* _Task directions_: Would you reproduce exactly the lines below from the one holding "Ga₂O₂Se, 64" through the one holding "of 2.47 eV.", inclusive, and no others?

* _Excerpted records_:
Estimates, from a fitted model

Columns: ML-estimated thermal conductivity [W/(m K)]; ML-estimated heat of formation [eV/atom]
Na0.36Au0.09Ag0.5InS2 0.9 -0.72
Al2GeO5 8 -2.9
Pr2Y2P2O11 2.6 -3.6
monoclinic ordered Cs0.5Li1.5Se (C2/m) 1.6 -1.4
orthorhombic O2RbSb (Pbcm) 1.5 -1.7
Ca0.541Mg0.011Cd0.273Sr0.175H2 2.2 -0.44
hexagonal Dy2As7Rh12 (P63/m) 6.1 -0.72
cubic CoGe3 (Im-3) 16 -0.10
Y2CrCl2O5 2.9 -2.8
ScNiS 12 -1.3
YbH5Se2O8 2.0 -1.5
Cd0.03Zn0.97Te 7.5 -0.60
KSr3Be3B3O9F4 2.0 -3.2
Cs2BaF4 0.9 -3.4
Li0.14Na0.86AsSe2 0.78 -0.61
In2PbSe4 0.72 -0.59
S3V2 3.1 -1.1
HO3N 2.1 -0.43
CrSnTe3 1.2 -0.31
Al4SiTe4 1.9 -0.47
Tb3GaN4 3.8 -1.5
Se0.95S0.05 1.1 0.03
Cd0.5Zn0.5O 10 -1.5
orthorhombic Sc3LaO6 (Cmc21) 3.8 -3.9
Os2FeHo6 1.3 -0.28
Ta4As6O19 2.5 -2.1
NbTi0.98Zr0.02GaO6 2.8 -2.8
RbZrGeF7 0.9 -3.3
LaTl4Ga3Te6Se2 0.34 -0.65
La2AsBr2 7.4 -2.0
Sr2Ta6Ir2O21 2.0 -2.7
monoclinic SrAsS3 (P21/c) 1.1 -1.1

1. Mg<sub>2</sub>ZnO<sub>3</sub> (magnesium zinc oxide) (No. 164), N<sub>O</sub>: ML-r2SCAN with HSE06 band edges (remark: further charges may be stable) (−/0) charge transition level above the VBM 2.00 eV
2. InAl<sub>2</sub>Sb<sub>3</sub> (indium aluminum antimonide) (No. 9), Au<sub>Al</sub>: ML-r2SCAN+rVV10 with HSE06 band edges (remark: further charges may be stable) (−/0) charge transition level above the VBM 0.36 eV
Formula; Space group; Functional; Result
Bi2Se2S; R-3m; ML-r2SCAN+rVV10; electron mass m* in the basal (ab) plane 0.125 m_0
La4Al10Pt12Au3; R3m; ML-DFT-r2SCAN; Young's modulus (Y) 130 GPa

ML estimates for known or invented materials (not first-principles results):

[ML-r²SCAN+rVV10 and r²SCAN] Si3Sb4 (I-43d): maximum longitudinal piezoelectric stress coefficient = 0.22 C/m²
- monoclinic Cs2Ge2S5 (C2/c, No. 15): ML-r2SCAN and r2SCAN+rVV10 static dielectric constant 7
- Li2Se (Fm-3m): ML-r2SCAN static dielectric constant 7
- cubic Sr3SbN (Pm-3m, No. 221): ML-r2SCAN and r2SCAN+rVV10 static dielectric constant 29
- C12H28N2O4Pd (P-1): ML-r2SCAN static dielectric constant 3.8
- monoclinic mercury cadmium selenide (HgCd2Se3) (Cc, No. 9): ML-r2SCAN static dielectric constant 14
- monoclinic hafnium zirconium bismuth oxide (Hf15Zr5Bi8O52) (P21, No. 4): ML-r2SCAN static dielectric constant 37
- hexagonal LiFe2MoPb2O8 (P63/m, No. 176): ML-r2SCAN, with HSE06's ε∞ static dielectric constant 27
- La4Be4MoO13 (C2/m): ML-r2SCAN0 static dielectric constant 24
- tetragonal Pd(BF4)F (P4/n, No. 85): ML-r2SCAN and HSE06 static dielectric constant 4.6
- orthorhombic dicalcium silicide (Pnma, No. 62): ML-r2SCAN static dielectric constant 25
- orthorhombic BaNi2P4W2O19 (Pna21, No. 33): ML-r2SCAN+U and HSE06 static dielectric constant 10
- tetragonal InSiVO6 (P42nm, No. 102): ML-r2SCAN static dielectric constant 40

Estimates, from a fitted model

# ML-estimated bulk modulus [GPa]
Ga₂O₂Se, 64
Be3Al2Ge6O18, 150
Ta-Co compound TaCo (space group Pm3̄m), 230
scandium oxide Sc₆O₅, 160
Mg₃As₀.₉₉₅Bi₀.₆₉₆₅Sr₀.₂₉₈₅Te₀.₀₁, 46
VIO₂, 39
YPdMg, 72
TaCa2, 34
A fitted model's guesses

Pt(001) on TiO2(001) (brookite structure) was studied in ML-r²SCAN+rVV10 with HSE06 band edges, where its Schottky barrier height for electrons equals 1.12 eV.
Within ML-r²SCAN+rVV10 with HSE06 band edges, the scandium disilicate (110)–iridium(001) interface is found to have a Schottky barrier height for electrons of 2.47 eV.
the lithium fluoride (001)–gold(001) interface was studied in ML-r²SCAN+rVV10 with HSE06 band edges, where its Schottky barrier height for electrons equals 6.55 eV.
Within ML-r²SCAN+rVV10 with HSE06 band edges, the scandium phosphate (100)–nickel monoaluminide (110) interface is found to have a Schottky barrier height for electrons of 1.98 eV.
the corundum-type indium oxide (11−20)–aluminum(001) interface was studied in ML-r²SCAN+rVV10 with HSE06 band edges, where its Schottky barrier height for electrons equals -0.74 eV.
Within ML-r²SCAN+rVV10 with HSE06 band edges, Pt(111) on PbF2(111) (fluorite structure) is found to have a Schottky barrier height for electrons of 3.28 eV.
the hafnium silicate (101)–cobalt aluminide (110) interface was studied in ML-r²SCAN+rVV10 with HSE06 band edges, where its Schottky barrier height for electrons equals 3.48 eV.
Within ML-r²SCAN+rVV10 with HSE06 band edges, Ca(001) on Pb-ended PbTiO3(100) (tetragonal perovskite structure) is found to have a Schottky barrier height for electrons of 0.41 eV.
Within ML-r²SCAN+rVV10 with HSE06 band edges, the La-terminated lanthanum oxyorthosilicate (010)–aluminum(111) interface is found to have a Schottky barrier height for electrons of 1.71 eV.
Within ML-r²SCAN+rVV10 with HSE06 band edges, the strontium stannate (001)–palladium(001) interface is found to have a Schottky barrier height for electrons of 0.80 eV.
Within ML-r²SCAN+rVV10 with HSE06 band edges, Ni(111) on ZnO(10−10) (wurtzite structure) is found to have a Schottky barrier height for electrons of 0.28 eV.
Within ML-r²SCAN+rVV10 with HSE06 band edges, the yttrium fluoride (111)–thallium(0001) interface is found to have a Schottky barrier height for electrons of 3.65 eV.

* _Solution for this exercise_:
Ga₂O₂Se, 64
Be3Al2Ge6O18, 150
Ta-Co compound TaCo (space group Pm3̄m), 230
scandium oxide Sc₆O₅, 160
Mg₃As₀.₉₉₅Bi₀.₆₉₆₅Sr₀.₂₉₈₅Te₀.₀₁, 46
VIO₂, 39
YPdMg, 72
TaCa2, 34
A fitted model's guesses

Pt(001) on TiO2(001) (brookite structure) was studied in ML-r²SCAN+rVV10 with HSE06 band edges, where its Schottky barrier height for electrons equals 1.12 eV.
Within ML-r²SCAN+rVV10 with HSE06 band edges, the scandium disilicate (110)–iridium(001) interface is found to have a Schottky barrier height for electrons of 2.47 eV.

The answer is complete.